HOW TO COMPLETE THIS TASK → All lines of the listing that contain "slab" should be shown in full.

>>>

Relaxed surfaces of TiO2 (C2/m)

Miller indices refer to the conventional cell with roughly a = 12.2 Å, b = 3.7 Å, c = 6.5 Å, beta = 107.0°. A slab's termination, or an adsorbate's site, needn't be the most stable one. Unless it was free, the lattice is the bulk crystal's, which may come from another functional.

A (40-1) slab (32 O and 16 Ti atoms), relaxed in r2SCAN:
48
Lattice="3.7332 0 0 1.8666 12.7492 0 0 0 25.8724" pbc="T T F"
O 3.733 2.416 7.327
O 1.867 4.468 7.422
Ti 3.733 4.322 7.813
O 1.867 8.644 8.037
O 3.733 6.354 8.153
O 1.867 12.37 8.303
Ti 3.733 8.022 8.498
Ti 1.867 10.635 8.641
O 3.733 10.273 8.745
Ti 3.733 1.49 8.784
O 1.867 1.392 9.382
O 3.733 3.624 9.525
O 3.733 8.153 10.362
O 1.867 10.311 10.487
Ti 3.733 10.224 11.011
O 3.733 1.498 11.101
Ti 1.867 1.057 11.299
O 3.733 12.015 11.343
Ti 3.733 3.753 11.372
O 3.733 5.532 11.543
O 1.867 3.295 11.715
Ti 3.733 7.287 12.044
O 1.867 7.272 12.489
O 3.733 9.397 12.588
O 1.867 1.197 13.284
O 3.733 3.322 13.383
Ti 1.867 3.307 13.828
O 3.733 7.298 14.158
O 1.867 5.062 14.33
Ti 1.867 6.84 14.501
O 3.733 11.328 14.529
Ti 3.733 9.536 14.573
O 1.867 9.095 14.771
Ti 1.867 0.37 14.861
O 3.733 0.283 15.386
O 1.867 2.44 15.51
O 1.867 6.97 16.348
O 3.733 9.201 16.49
O 1.867 0.32 17.128
Ti 1.867 9.103 17.089
Ti 1.867 12.708 17.231
Ti 1.867 2.571 17.375
O 1.867 10.972 17.569
O 1.867 4.239 17.719
O 3.733 1.95 17.835
Ti 1.867 6.272 18.059
O 3.733 6.125 18.45
O 1.867 8.178 18.545

A (111) slab (32 O and 16 Ti atoms), relaxed in r2SCAN:
48
Lattice="6.3731 0 0 -0.7417 7.5123 0 0 0 27.5533" pbc="T T F"
O 2.299 6.03 7.475
O 5.684 5.799 7.837
Ti 3.967 6.463 8.181
O 4.817 0.715 8.568
Ti 0.919 5.876 8.676
O 0.895 7.423 9.59
O 2.876 2.513 9.705
O 3.601 5.639 9.69
Ti 4.6 1.763 10.055
O 1.074 4.641 10.133
O 0.102 1.989 10.5
Ti 1.801 1.312 10.716
Ti 2.954 4.386 10.858
O 4.692 3.586 11
O 3.815 0.719 11.266
Ti 0.043 3.769 11.655
O 1.931 3.09 12.041
O 2.973 5.592 12.205
O 1.619 0.453 12.516
O -0.173 5.326 12.62
Ti 2.824 7.229 12.944
O -0.176 2.624 13.186
O 4.538 7.466 13.601
Ti -0.092 6.752 13.689
Ti 1.702 2.383 13.865
O 3.445 1.669 13.953
O 1.786 6.511 14.367
Ti 5.159 1.906 14.609
O 1.782 3.809 14.934
O 0.732 1.17 15.038
O 5.009 3.543 15.348
O -0.321 6.045 15.512
Ti 1.566 5.366 15.898
O 4.909 0.903 16.287
O 3.291 5.549 16.553
Ti 5.029 4.749 16.696
Ti 0.551 0.311 16.837
O 1.508 7.146 17.053
O 0.536 4.494 17.42
Ti 3.383 7.372 17.498
O 5.107 6.622 17.848
O 4.381 3.496 17.864
O 0.715 1.712 17.964
Ti 0.691 3.26 18.877
O 3.907 0.907 18.985
Ti 4.015 2.672 19.372
O 2.299 3.336 19.717
O 5.684 3.105 20.078

A (60-1) slab (48 O and 24 Ti atoms), relaxed in r2SCAN:
72
Lattice="3.7332 0 0 1.8666 18.8253 0 0 0 25.6903" pbc="T T F"
O 3.733 6.289 7.114
O 3.733 2.601 7.51
O 1.867 17.216 7.471
O 3.733 9.89 7.694
O 3.733 15.169 7.699
Ti 3.733 4.654 7.791
Ti 3.733 8.106 7.91
Ti 3.733 17.12 7.885
O 1.867 0.36 7.951
O 1.867 4.313 7.979
Ti 1.867 2.055 8.064
O 1.867 7.9 8.226
O 3.733 12.559 9.08
Ti 3.733 10.833 9.347
Ti 3.733 14.485 9.284
O 3.733 4.642 9.674
O 3.733 16.69 9.682
O 3.733 8.317 9.819
O 1.867 10.358 9.845
O 1.867 2.451 9.898
O 1.867 14.477 9.885
Ti 1.867 4.521 10.238
Ti 1.867 8.038 10.245
O 1.867 6.314 10.557
O 1.867 0.06 11.4
O 3.733 10.774 11.412
Ti 3.733 17.099 11.49
O 3.733 14.842 11.579
Ti 1.867 1.847 11.719
Ti 1.867 14.399 11.832
O 1.867 3.988 11.933
Ti 1.867 10.805 11.886
O 1.867 16.744 11.898
O 1.867 8.648 11.975
O 3.733 1.908 12.145
O 1.867 12.64 12.084
O 3.733 17.026 13.545
O 1.867 6.294 13.607
O 1.867 10.286 13.715
O 1.867 2.19 13.792
Ti 1.867 8.129 13.804
O 1.867 14.946 13.757
Ti 1.867 4.535 13.858
Ti 1.867 17.087 13.972
O 3.733 4.092 14.112
Ti 3.733 1.835 14.2
O 3.733 0.049 14.29
O 3.733 8.16 14.278
O 1.867 12.62 15.133
Ti 1.867 10.896 15.446
Ti 1.867 14.413 15.453
O 1.867 4.457 15.805
O 1.867 8.576 15.845
O 1.867 16.483 15.792
O 3.733 10.617 15.871
O 3.733 2.244 16.009
O 3.733 14.292 16.016
Ti 3.733 8.101 16.343
Ti 3.733 4.449 16.406
O 3.733 6.375 16.61
O 1.867 11.034 17.464
Ti 1.867 16.879 17.626
O 1.867 14.621 17.711
O 1.867 18.574 17.739
Ti 3.733 1.814 17.805
Ti 3.733 10.828 17.78
Ti 3.733 14.28 17.899
O 3.733 3.765 17.992
O 3.733 9.044 17.996
O 1.867 1.718 18.219
O 3.733 16.333 18.181
O 3.733 12.645 18.576

A (100) slab (16 O and 8 Ti atoms), relaxed in r2SCAN with the first 10 atoms held:
24
Lattice="3.7332 0 0 0 6.5611 0 0 0 24.9944" pbc="T T F"
Ti 1.867 5.94 10.231
O 0 2.354 10.883
O 1.867 4.328 10.948
Ti 1.867 2.515 11.324
O 1.867 0.44 11.817
O 1.867 2.556 13.177
Ti 1.867 0.481 13.67
O 1.867 5.229 14.047
O 0 0.642 14.111
Ti 1.867 3.617 14.763
O 0 0.602 7.389
O 0 3.479 7.975
Ti 0 5.479 8.019
O 1.867 5.377 8.33
Ti 0 1.922 8.771
O 1.867 1.593 9.363
O 0 6.147 9.798
O 0 3.41 15.197
O 1.867 1.403 15.632
Ti 0 1.074 16.224
O 1.867 4.18 16.665
Ti 0 4.078 16.975
O 0 6.079 17.019
O 0 2.394 17.606

A (71-1) slab (56 O and 28 Ti atoms), relaxed in r2SCAN:
84
Lattice="7.5488 0 0 0.4623 11.9868 0 0 0 24.9097" pbc="T T F"
O 4.005 0.32 7.027
O 6.572 9.552 7.309
O 2.147 2.901 7.4
O 1.981 7.707 7.545
O 7.138 2.078 7.632
O 6.481 4.807 7.72
Ti 3.528 1.91 7.885
Ti 0.385 3.679 7.945
Ti 5.391 10.906 7.866
Ti 0.684 9.016 7.955
O 1.576 10.551 8.234
O 6.456 11.833 8.843
O 4.745 2.93 8.85
O 1.375 5.153 8.926
O 3.995 5.866 8.9
Ti 2.323 6.76 9.071
Ti 5.389 4.794 9.204
O 4.163 10.391 9.188
Ti 6.736 1.476 9.335
O 3.139 1.128 9.528
O 0.521 8.084 9.49
Ti 2.413 11.55 9.517
O 7.341 3.366 9.722
O 0.667 0.755 9.961
O 3.148 7.986 10.409
O 6.498 5.807 10.502
Ti 0.945 4.486 10.79
O 5.764 8.594 10.776
Ti 3.913 2.445 10.878
Ti 4.207 9.513 10.87
O 5.651 1.426 10.973
O 2.322 3.407 10.976
O 4.898 4.023 11.095
Ti 7.166 7.527 11.052
O 2.408 10.64 11.051
O 1.482 6.278 11.156
O 4.998 10.859 12.07
Ti 2.737 7.273 12.21
O 0.727 8.66 12.208
O 7.517 4.133 12.41
Ti 5.68 5.226 12.371
O 7.615 11.468 12.437
Ti 5.562 0.445 12.539
O 3.724 1.538 12.5
O 4.089 6.19 12.472
O 3.428 8.998 12.702
Ti 1.418 10.385 12.7
O 6.705 6.799 12.84
O 6.343 1.648 13.814
O 2.673 11.379 13.753
O 1.37 2.264 13.934
O 5.59 4.245 13.937
O 1.747 7.018 13.859
Ti 4.538 10.131 13.857
Ti 7.329 3.226 14.032
Ti 7.497 8.144 14.039
Ti 2.748 1.185 14.119
O 5.94 9.064 14.134
O 5.206 11.851 14.408
O 1.007 9.672 14.501
O 3.026 4.916 14.949
O 3.901 2.306 15.188
O 0.553 4.543 15.382
Ti 1.741 6.108 15.392
O 3.634 9.574 15.42
Ti 4.506 4.195 15.574
Ti 5.852 0.877 15.705
O 7.54 7.267 15.722
Ti 1.831 10.898 15.839
O 2.317 0.519 15.984
O 7.709 11.792 16.01
O 6.496 2.741 16.059
O 5.248 5.825 16.067
O 2.579 7.107 16.675
Ti 3.307 1.992 16.965
Ti 0.165 3.761 17.024
Ti 6.313 6.752 17.044
Ti 3.471 8.642 16.954
O 4.76 0.864 17.19
O 4.103 3.593 17.278
O 2.173 9.951 17.365
O 1.546 2.77 17.509
O 5.132 8.106 17.601
O 7.237 5.351 17.882

A (60-1) slab (48 O and 24 Ti atoms), relaxed in r2SCAN:
72
Lattice="3.7332 0 0 1.8666 18.8253 0 0 0 27.7212" pbc="T T F"
O 3.733 6.555 7.072
O 1.867 4.396 7.418
Ti 3.733 4.888 7.528
O 3.733 10.114 7.704
Ti 3.733 8.343 7.919
O 1.867 8.105 8.19
O 3.733 12.764 8.99
Ti 3.733 11.047 9.348
O 3.733 4.558 9.364
O 1.867 2.45 9.843
O 3.733 8.358 9.804
O 1.867 10.609 9.826
O 3.733 16.23 9.767
Ti 1.867 4.292 10.004
Ti 3.733 14.444 9.955
Ti 1.867 7.922 10.179
O 1.867 6.222 10.311
O 1.867 14.232 10.281
O 3.733 18.803 11.238
O 3.733 10.861 11.395
Ti 1.867 1.824 11.535
Ti 3.733 17.059 11.465
O 1.867 3.988 11.781
O 1.867 8.666 11.892
Ti 1.867 10.74 11.87
O 3.733 14.614 11.876
O 1.867 16.648 11.938
O 3.733 1.845 12.065
Ti 1.867 14.24 12.288
O 1.867 12.51 12.452
O 1.867 6.299 13.442
O 3.733 17.035 13.522
O 1.867 2.209 13.726
Ti 1.867 4.546 13.661
Ti 1.867 8.14 13.741
O 1.867 10.22 13.723
O 3.733 4.139 13.995
O 1.867 14.952 13.998
Ti 1.867 17.033 13.98
Ti 3.733 1.802 14.06
O 3.733 8.138 14.199
O 3.733 0.048 14.28
O 1.867 12.663 15.269
Ti 1.867 10.932 15.434
O 1.867 4.503 15.656
O 1.867 8.525 15.784
O 3.733 10.559 15.845
O 1.867 16.506 15.829
O 3.733 2.359 15.941
Ti 1.867 14.433 15.851
Ti 3.733 4.523 16.186
Ti 3.733 8.113 16.256
O 3.733 14.312 16.327
O 3.733 6.369 16.483
O 3.733 0.125 17.41
O 1.867 10.941 17.441
Ti 1.867 17.25 17.543
Ti 3.733 2.055 17.718
Ti 3.733 10.729 17.767
O 3.733 3.897 17.878
O 1.867 14.564 17.895
O 3.733 16.814 17.918
O 3.733 8.943 17.954
O 1.867 1.789 18.357
Ti 3.733 14.125 18.373
O 3.733 12.408 18.731
O 1.867 17.068 19.532
Ti 3.733 16.83 19.802
O 3.733 15.059 20.018
Ti 1.867 1.459 20.193
O 3.733 1.952 20.303
O 3.733 18.618 20.649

<<<

ANSWER SECTION →
Miller indices refer to the conventional cell with roughly a = 12.2 Å, b = 3.7 Å, c = 6.5 Å, beta = 107.0°. A slab's termination, or an adsorbate's site, needn't be the most stable one. Unless it was free, the lattice is the bulk crystal's, which may come from another functional.
A (40-1) slab (32 O and 16 Ti atoms), relaxed in r2SCAN:
A (111) slab (32 O and 16 Ti atoms), relaxed in r2SCAN:
A (60-1) slab (48 O and 24 Ti atoms), relaxed in r2SCAN:
A (100) slab (16 O and 8 Ti atoms), relaxed in r2SCAN with the first 10 atoms held:
A (71-1) slab (56 O and 28 Ti atoms), relaxed in r2SCAN:
A (60-1) slab (48 O and 24 Ti atoms), relaxed in r2SCAN:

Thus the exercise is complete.